## What to do
Work out how many lines of the records contain "cadmium". Answer with the number and nothing else.

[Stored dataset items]
----------

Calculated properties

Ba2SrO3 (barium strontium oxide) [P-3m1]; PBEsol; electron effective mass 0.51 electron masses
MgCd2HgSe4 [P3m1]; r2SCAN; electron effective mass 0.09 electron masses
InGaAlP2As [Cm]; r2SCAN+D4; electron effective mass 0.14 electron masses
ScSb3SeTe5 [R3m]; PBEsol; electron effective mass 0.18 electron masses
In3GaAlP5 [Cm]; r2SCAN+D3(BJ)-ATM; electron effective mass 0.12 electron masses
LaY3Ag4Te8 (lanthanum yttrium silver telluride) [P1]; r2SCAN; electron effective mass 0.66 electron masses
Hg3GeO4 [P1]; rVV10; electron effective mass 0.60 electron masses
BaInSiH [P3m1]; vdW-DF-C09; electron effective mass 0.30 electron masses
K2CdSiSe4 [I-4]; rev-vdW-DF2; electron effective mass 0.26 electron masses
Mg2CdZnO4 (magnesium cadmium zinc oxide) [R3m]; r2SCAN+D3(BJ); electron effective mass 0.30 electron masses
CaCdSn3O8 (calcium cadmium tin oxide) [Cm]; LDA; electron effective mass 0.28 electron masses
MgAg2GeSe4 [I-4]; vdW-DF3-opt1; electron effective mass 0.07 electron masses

----------

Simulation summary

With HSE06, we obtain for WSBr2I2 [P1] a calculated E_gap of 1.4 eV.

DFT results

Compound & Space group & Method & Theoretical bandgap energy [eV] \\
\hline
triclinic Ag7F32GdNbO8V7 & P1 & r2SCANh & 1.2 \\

----------

## Response for this exercise
2